• **What the task requires**
Exact repetition, please: start with the line where "cobalt monosilicide (space" appears and stop after the final line of the records.

.....

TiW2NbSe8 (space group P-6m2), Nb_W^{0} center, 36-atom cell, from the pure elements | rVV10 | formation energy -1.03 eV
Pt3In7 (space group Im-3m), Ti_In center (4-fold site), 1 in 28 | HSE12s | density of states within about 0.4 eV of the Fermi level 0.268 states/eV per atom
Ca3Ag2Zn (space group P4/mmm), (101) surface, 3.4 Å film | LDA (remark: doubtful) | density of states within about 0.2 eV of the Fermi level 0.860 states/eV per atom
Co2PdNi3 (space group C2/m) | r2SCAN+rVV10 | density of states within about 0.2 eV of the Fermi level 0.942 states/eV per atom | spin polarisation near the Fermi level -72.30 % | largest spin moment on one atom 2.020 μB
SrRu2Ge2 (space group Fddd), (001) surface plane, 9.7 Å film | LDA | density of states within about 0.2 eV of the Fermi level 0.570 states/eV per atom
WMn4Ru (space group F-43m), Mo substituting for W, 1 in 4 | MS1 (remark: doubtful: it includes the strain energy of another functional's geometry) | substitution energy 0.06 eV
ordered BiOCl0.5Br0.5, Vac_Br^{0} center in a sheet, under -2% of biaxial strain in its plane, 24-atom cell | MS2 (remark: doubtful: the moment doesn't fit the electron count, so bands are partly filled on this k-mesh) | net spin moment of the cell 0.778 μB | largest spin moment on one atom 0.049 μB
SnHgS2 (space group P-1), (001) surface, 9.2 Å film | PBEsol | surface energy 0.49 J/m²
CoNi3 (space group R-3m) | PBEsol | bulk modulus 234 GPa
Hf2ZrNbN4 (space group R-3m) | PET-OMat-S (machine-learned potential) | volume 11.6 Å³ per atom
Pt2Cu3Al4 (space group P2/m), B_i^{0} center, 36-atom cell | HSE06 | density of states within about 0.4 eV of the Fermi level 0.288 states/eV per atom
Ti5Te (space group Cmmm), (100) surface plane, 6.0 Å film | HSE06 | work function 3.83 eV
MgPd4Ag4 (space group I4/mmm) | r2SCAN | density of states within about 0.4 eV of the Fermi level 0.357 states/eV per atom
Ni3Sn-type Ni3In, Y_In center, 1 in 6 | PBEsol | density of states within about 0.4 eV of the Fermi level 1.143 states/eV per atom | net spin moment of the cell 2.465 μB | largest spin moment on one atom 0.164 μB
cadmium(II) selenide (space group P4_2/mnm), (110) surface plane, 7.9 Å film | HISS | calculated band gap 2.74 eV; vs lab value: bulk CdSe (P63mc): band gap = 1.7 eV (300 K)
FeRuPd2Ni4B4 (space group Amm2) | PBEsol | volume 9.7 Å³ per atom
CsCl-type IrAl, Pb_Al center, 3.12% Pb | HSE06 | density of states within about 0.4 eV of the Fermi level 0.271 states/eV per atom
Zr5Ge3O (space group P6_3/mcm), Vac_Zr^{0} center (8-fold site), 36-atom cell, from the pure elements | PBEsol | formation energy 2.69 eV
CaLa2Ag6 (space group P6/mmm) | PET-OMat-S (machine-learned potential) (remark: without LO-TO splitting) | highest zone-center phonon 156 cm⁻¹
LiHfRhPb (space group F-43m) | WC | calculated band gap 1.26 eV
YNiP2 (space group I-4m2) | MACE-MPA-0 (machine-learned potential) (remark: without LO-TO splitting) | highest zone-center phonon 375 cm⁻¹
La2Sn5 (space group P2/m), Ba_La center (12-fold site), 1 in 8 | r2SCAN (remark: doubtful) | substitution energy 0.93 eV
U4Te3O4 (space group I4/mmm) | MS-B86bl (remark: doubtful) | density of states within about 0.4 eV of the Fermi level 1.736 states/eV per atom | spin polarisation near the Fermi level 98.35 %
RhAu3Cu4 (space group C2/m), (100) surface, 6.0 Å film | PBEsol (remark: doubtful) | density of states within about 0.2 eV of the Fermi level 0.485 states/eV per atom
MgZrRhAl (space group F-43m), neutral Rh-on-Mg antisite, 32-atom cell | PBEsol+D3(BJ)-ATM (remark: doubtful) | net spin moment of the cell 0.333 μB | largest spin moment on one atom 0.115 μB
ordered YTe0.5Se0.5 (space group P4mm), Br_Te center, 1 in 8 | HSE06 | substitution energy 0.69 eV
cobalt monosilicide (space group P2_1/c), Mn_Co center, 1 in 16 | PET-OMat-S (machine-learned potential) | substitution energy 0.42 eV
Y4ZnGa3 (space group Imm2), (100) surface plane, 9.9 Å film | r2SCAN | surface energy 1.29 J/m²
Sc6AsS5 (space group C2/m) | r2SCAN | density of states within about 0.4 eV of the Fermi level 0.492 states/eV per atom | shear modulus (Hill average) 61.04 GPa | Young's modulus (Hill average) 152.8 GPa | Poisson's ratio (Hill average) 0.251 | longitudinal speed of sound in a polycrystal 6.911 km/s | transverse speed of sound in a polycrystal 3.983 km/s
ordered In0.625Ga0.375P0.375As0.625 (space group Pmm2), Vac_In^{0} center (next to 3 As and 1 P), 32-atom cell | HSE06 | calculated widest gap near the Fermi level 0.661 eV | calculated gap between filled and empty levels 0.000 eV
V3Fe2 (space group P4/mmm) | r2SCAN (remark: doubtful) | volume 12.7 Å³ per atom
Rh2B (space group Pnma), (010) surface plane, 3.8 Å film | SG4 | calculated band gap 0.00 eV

.....

• **Solution to this task**
cobalt monosilicide (space group P2_1/c), Mn_Co center, 1 in 16 | PET-OMat-S (machine-learned potential) | substitution energy 0.42 eV
Y4ZnGa3 (space group Imm2), (100) surface plane, 9.9 Å film | r2SCAN | surface energy 1.29 J/m²
Sc6AsS5 (space group C2/m) | r2SCAN | density of states within about 0.4 eV of the Fermi level 0.492 states/eV per atom | shear modulus (Hill average) 61.04 GPa | Young's modulus (Hill average) 152.8 GPa | Poisson's ratio (Hill average) 0.251 | longitudinal speed of sound in a polycrystal 6.911 km/s | transverse speed of sound in a polycrystal 3.983 km/s
ordered In0.625Ga0.375P0.375As0.625 (space group Pmm2), Vac_In^{0} center (next to 3 As and 1 P), 32-atom cell | HSE06 | calculated widest gap near the Fermi level 0.661 eV | calculated gap between filled and empty levels 0.000 eV
V3Fe2 (space group P4/mmm) | r2SCAN (remark: doubtful) | volume 12.7 Å³ per atom
Rh2B (space group Pnma), (010) surface plane, 3.8 Å film | SG4 | calculated band gap 0.00 eV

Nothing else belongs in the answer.